What is expected:
What you return must be an exact copy of the lines in the listing below between the line holding "## interstitial O" and the line holding "spread (1σ) of the 0/-2", inclusive, and nothing more.
+--
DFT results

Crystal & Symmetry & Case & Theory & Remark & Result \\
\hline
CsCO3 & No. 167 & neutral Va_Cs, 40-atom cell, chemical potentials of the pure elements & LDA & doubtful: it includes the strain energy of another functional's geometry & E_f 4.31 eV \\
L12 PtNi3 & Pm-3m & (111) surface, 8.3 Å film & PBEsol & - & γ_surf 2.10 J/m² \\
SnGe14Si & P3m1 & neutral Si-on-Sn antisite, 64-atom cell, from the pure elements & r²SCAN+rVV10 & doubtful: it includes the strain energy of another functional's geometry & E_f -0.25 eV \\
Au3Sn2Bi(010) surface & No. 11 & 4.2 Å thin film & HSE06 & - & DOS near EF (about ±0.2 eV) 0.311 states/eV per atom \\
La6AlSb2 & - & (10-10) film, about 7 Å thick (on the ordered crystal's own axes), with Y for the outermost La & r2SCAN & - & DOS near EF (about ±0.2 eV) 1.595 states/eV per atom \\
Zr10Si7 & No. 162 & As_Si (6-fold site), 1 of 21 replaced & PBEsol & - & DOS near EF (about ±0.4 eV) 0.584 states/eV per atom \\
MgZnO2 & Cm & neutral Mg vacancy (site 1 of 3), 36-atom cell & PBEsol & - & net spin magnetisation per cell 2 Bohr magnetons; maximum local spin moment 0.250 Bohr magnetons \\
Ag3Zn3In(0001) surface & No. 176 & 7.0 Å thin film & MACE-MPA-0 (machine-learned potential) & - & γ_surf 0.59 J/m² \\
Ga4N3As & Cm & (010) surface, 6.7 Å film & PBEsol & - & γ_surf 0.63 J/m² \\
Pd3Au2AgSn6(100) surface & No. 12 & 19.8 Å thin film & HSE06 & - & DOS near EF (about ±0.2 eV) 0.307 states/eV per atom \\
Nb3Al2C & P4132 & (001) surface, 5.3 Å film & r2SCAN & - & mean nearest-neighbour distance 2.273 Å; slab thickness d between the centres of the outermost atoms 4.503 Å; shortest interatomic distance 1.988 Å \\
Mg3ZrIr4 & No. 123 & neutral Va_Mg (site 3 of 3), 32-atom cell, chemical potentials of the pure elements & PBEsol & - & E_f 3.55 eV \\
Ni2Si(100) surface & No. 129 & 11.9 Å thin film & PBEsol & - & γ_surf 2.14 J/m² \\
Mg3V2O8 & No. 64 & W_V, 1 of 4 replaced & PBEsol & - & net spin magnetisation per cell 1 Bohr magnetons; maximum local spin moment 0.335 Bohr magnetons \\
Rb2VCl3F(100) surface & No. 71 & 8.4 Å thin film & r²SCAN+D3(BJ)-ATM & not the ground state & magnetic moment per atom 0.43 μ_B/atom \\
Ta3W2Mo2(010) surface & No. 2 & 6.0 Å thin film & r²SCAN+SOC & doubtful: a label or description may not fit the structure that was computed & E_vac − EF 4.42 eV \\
+--
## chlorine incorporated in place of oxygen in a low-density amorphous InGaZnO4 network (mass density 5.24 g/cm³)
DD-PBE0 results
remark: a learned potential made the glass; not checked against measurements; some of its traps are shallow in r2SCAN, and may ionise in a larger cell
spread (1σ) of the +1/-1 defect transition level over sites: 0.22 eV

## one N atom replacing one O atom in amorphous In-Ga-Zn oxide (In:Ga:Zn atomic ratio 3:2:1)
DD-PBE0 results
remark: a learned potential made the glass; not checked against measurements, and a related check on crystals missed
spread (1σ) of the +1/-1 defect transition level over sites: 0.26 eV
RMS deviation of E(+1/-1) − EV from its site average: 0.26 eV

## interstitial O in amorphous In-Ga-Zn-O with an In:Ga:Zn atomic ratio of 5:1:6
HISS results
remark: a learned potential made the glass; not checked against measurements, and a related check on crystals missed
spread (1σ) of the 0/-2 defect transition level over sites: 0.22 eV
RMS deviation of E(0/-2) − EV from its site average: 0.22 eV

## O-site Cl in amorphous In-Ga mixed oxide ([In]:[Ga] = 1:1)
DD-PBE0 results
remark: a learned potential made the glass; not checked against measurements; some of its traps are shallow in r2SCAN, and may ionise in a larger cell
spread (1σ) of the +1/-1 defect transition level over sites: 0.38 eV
+--
Response to the exercise:
## interstitial O in amorphous In-Ga-Zn-O with an In:Ga:Zn atomic ratio of 5:1:6
HISS results
remark: a learned potential made the glass; not checked against measurements, and a related check on crystals missed
spread (1σ) of the 0/-2 defect transition level over sites: 0.22 eV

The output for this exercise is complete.